▸ Activity:
For the data below, the lines that hold "substitutional" should be counted; only the resulting number is expected.

▸ Data shown:
Source of all values: a machine-learned model estimating the named method's output, not calculations or measurements. Some random noise has been added.

According to estimated DFT (r2SCAN), the segregation energy per dopant atom for Se at a site normally held by Ge at the interface of Ge(110) with an overlayer of Yb (remark: an idealized interface) equals -4.4 eV.
Applied to substitutional Sb at an interface site in the Au2Ga/Si(100) stack (remark: an idealized interface), estimated DFT (r2SCAN) gives the bulk-to-interface transfer energy (dopant energy at the best interface site minus that in the semiconductor) as -1.4 eV.
Using estimated DFT (r2SCAN), we find that the segregation energy for Al on a host lattice site at the plane of contact between Pd2Ge (Fe2P type) and Si(111) (remark: an idealized interface) is about -1.9 eV.
If you need the dopant segregation energy (best interface site relative to the semiconductor interior, negative if the interface is preferred) for an interstitial F atom placed at the YTe-on-Si(111) interface (remark: an idealized interface), estimated DFT (r2SCAN) gives -3.2 eV.
The predicted segregation energy (dopant energy at the best interface site minus that inside the semiconductor) for one Ag atom in an interstitial position at the interface that Si(111) forms with Cr (remark: an idealized interface), using estimated DFT (r2SCAN), is -1.84 eV.
With estimated DFT (r2SCAN), the solute segregation energy (energy with the dopant at its preferred interface site less that with it in the semiconductor) for the Bi-on-Si substitution placed at the TaIr3 (relaxed from COD 1538001)-on-Si(110) interface (remark: an idealized interface) is -1.4 eV.

The following values are all machine-learning estimates of the named functional's results, rather than calculations or measurements. Some random noise has been added.

Property: segregation energy (energy change on moving the dopant from inside the semiconductor to its most stable interface site); system: an interstitial manganese atom at the interface of silicon(110) with an overlayer of Mo3Ge (remark: an idealized interface); ML-predicted DFT-r2SCAN value: -2.29 eV.
For an interface holding silicon impurities at 5.3e14 cm⁻² between iron(110) and hafnium carbide (001) (rock salt type) (remark: this method has passed no lab check, and failed one on pairs that react), the impurity-modified work of separation at the ML-predicted r2SCAN+rVV10 level of theory is 2.7 J m-2.
Next is substitutional selenium located at the silicon(001)/a-Sc0.6La0.4O1.5 boundary (remark: an idealized interface; a learned potential made the glass), where ML-predicted DFT-r2SCAN puts the segregation energy (energy change on moving the dopant from inside the semiconductor to its most stable interface site) at about -1.47 eV.
Question: For the Nb_i defect attached to a vacancy with four S on neighbouring lattice sites in diamond-cubic Ge (Fd-3m) (remark: all defects neutral), what is the incremental interstitial binding energy in ML-predicted DFT-HSE06? Answer: about 2.21 eV.
Using ML-predicted DFT-r2SCAN, we find that the solute segregation energy (energy with the dopant at its preferred interface site less that with it in the semiconductor) for the a-Nb2O5/silicon(001) interface with antimony on a host lattice site (remark: an idealized interface; a learned potential made the glass) is -0.6 eV.
ML-predicted DFT-r2SCAN puts the segregation energy per atom (most stable interface position minus a position inside the semiconductor) for beryllium on a host lattice site at the boundary between germanium(001) and a film of platinum (fcc) (remark: an idealized interface) at -1.2 eV.
Using ML-predicted DFT-HSE06, we find that the interstitial binding energy (relative to the existing neutral cluster and a distant neutral interstitial, positive if bound) for the Pt_i defect bound to a single In4V defect in diamond cubic Si (Fd-3m) is 1.5 eV.
[ML-predicted DFT-HSE06] The binding energy of the complex for neutral pair from neutral constituents (positive if bound) for the Li-Cu pair (Li_i–Cu_i) in diamond cubic silicon is 0.8 eV.
ML-predicted DFT-HSE06 puts the pairing energy (isolated defects minus complex) for neutral pair from neutral constituents for a cadmium-for-silicon substitution complexed with gold in an interstitial position in zircon-type hafnium orthosilicate at 3.7 eV.
Evaluating the pairing energy (neutral defects, energy cost of separating the pair) for a Sc–Zr defect pair (Sc_Si–Zr_i) in diamond cubic elemental silicon (Fd-3m, no. 227) with ML-predicted DFT-HSE06 gives 2.13 eV.
With the ML-predicted DFT-r2SCAN functional, the solute segregation energy (energy with the dopant at its preferred interface site less that with it in the semiconductor) for phosphorus on the Si sublattice where aluminum meets silicon(111) (remark: an idealized interface) works out to -0.92 eV.
Method: ML-predicted DFT-r2SCAN; property: segregation energy (minimum dopant energy over interface sites minus its energy within the semiconductor); structure: a single sulfur interstitial at the buried interface of Pd3Sn-covered SiGe(110) (remark: an idealized interface); value: about -3.1 eV.
We report the ML-predicted DFT-r2SCAN segregation energy (final minus initial energy as the dopant leaves the semiconductor interior for the best interface site) for aluminum occupying one Ge site at an interface site in the platinum digermanide/germanium(111) stack (remark: an idealized interface) as about -0.8 eV.
Calculated results with some random noise added

Formula, Symmetry, Case, Method, Remark, Result
monoclinic HfO2, P21/c, nearest-neighbour pair of Al occupying one Hf site and substitutional Sn on the Hf site, approximate HSE06, -, transition level below conduction band (-1/-3) 1.27 eV
ZnSe, F-43m, "migration of interstitial Ni, zinc-blende, charge +1, unpaired electrons: 1", approximate r2SCAN, "The search reached its limit of time before it had tried every likely hop, so a lower path is likelier than usual", migration barrier (in all three dimensions) 0.03 eV
α-quartz SiO2, -, Ga replacing a Si atom next to a Ga_Si substitution, approximate HSE06, -, ε(-1/-2) above the valence band maximum 3.25 eV
HfZrO4, Pc, "nearest-neighbour pair of the Al_Zr substitutional defect and Ta on the Hf sublattice, an ordered alloy", approximate HSE06, the host may rearrange around Al_Zr–Ta_Hf(+2); the host may rearrange around Al_Zr(+1), binding energy (Fermi level at the host's own trapped hole's level) 0.45 eV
Estimates for ideal, clean interfaces

According to ML-predicted r2SCAN+rVV10, Pt(111)/NiSi2(110) has an ideal work of separation of 3.87 J/m^2. At the ML-predicted r2SCAN+rVV10 level, P42/mnm Ti2N(110) on P3121 Te(10-10) (remark: this method failed a lab check: work of separation) shows an ideal work of separation of 3.39 J/m^2. According to ML-predicted r2SCAN+rVV10, Mo2N(100)/LaNbO4(010) (remark: this method failed a lab check: work of separation) has an ideal work of separation of 1.05 J/m^2. According to ML-predicted r2SCAN+rVV10, Fm-3m Au(110) on Pnma Nb2C(100) has an ideal work of separation of 3.63 J/m^2. At the ML-predicted r2SCAN+rVV10 level, a film of TiAl(101) on LaPO4(010) (remark: this method failed a lab check: a work of adhesion's change between two substrates) shows an ideal work of separation of 1.04 J/m^2. According to ML-predicted r2SCAN+rVV10, Ti(0001)/Mo2N(101) has an ideal work of separation of 5.04 J/m^2. According to ML-predicted r2SCAN+rVV10, PrH2(110)/Bi2O2Se(112) (remark: this method failed a lab check: work of separation) has an ideal work of separation of 1.72 J/m^2. According to ML-predicted r2SCAN+rVV10, Nb(100)/NiSb2(101) has an ideal work of separation of 2.89 J/m^2. At the ML-predicted r2SCAN+rVV10 level, a film of Sc(0001) on MoO2(010) (remark: this method has passed no lab check, and failed one on pairs that react) shows an ideal work of separation of 4.09 J/m^2. According to ML-predicted r2SCAN+rVV10, NiSb(0001)/ZrC(100) has an ideal work of separation of 3.02 J/m^2. At the ML-predicted r2SCAN+rVV10 level, PtSn2(111)/PtSn(10-11) shows an ideal work of separation of 1.98 J/m^2. At the ML-predicted r2SCAN+rVV10 level, YRh2(100)/Hf2Ge(101) shows an ideal work of separation of 3.75 J/m^2. According to ML-predicted r2SCAN+rVV10, NdZn(100)/A15 W(111) has an ideal work of separation of 3.93 J/m^2. According to ML-predicted r2SCAN+rVV10, R-3m PtCoO2(01-12) on P4/mbm V3B2(110) has an ideal work of separation of 4.64 J/m^2. At the ML-predicted r2SCAN+rVV10 level, W2B(211)/CaS(100) (remark: this method failed a lab check: work of separation) shows an ideal work of separation of 1.43 J/m^2. According to ML-predicted r2SCAN+rVV10, Ru(0001)/Sr3SiO5(101) (remark: this method failed a lab check: work of separation) has an ideal work of separation of 1.61 J/m^2. According to ML-predicted r2SCAN+rVV10, C2/m TaTe2(20-1) on Fm-3m Ir(100) has an ideal work of separation of 1.84 J/m^2. At the ML-predicted r2SCAN+rVV10 level, cubic PbTiO3(100)/MnSe(100) shows an ideal work of separation of 1.29 J/m^2. According to ML-predicted r2SCAN+rVV10, a film of Sr(001) on ZnO(10−10) (remark: this method failed a lab check: a work of adhesion's change between two substrates) has an ideal work of separation of 1.42 J/m^2. According to ML-predicted r2SCAN+rVV10, ScRh3(110)/AlSb(110) (remark: this method failed a lab check: work of separation) has an ideal work of separation of 2.9 J/m^2. At the ML-predicted r2SCAN+rVV10 level, PtGe(001)/Li2CN2(100) (remark: this method failed a lab check: work of separation) shows an ideal work of separation of 0.66 J/m^2. At the ML-predicted r2SCAN+rVV10 level, KBiS2(10-14)/cubic GeTe(100) shows an ideal work of separation of 0.66 J/m^2. According to ML-predicted r2SCAN+rVV10, GdSb(100)/cubic CdSe(100) (remark: this method failed a lab check: work of separation) has an ideal work of separation of 0.96 J/m^2. At the ML-predicted r2SCAN+rVV10 level, Ta4N5(001)/Na4OI2(001) (remark: this method failed a lab check: work of separation) shows an ideal work of separation of 0.53 J/m^2.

Machine-learning estimates, not calculations

formula & functional & remark & interfacial work of separation [J/m2] \\
\hline
film of tantalum phosphide (101) on tantalum monoboride (010) & ML-r²SCAN+rVV10 & - & 4.41 \\
film of magnesium sulfide (100) on Ba$_{2}$ZrO$_{4}$(001) & ML-r²SCAN+rVV10 & - & 0.54 \\
film of Nb$_{3}$Se$_{4}$(10$\bar{1}$0) on barium stannate (110) & ML-r²SCAN+rVV10 & this method failed a lab check: work of separation & 1.57 \\
film of Y$_{3}$Ge$_{5}$(001) on KSnAs(10$\bar{1}$0) & ML-r²SCAN+rVV10 & this method failed a lab check: work of separation & 0.86 \\
Pnma NiGe(101) on R-3m Sr2NBr(0001) & ML-r²SCAN+rVV10 & this method failed a lab check: work of separation & 0.41 \\
P4/mmm MnPd(110) on Cmcm SrSn(010) & ML-r²SCAN+rVV10 & - & 1.54 \\
film of tantalum arsenide (103) on platinum(100) & ML-r²SCAN+rVV10 & - & 3.56 \\
film of Nb$_{2}$AlC(0001) on tetrairon nitride (100) & ML-r²SCAN+rVV10 & - & 5 \\
film of rubidium azide (001) on rhombohedral germanium telluride (11$\bar{2}$0) & ML-r²SCAN+rVV10 & - & 0.32 \\
film of radium fluoride (111) on sodium iodide (100) & ML-r²SCAN+rVV10 & - & 0.53 \\
P4/mmm Sr2Nb5O9(001) on Pm-3m LaPb3(110) & ML-r²SCAN+rVV10 & - & 1.33 \\
film of silver(100) on aluminum nitride (10$\bar{1}$0) & ML-r²SCAN+rVV10 & this method failed a lab check: work of separation & 1.47 \\
film of YbHg(100) on rubidium tetrafluoroaluminate (111) & ML-r²SCAN+rVV10 & this method failed a lab check: work of separation & 0.94 \\
film of molybdenum diboride (10$\bar{1}$4) on Ti$_{2}$GaC(0001) & ML-r²SCAN+rVV10 & - & 4.93 \\
film of Pt$_{2}$Si$_{3}$(0001) on Ti$_{3}$B$_{4}$(001) & ML-r²SCAN+rVV10 & - & 3.63 \\
P21/m Pt6Si5(001) on P-3m1 SrMg2Sb2(0001) & ML-r²SCAN+rVV10 & this method failed a lab check: work of separation & 1.66 \\
film of Hf$_{3}$Al$_{3}$C$_{5}$(0001) on ruthenium aluminide (100) & ML-r²SCAN+rVV10 & - & 5.09 \\
film of VIr$_{3}$(111) on InPS$_{4}$(100) & ML-r²SCAN+rVV10 & this method failed a lab check: work of separation & 2.07 \\
film of indium(001) on osmium(10$\bar{1}$0) & ML-r²SCAN+rVV10 & - & 2.92 \\
film of trinickel silicide (100) on thallium(10$\bar{1}$0) & ML-r²SCAN+rVV10 & - & 2.43 \\
Pm-3m HfRu(111) on Immm RbO(001) & ML-r²SCAN+rVV10 & this method failed a lab check: work of separation & 0.46 \\
film of VRh$_{3}$(110) on strontium orthotitanate (001) & ML-r²SCAN+rVV10 & this method failed a lab check: work of separation & 1.72 \\
film of titanium(0001) on niobium monoxide (100) & ML-r²SCAN+rVV10 & - & 4.36 \\
film of indium(001) on magnesium orthosilicate (100) & ML-r²SCAN+rVV10 & this method failed a lab check: work of separation & 0.64 \\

▸ Task result:
4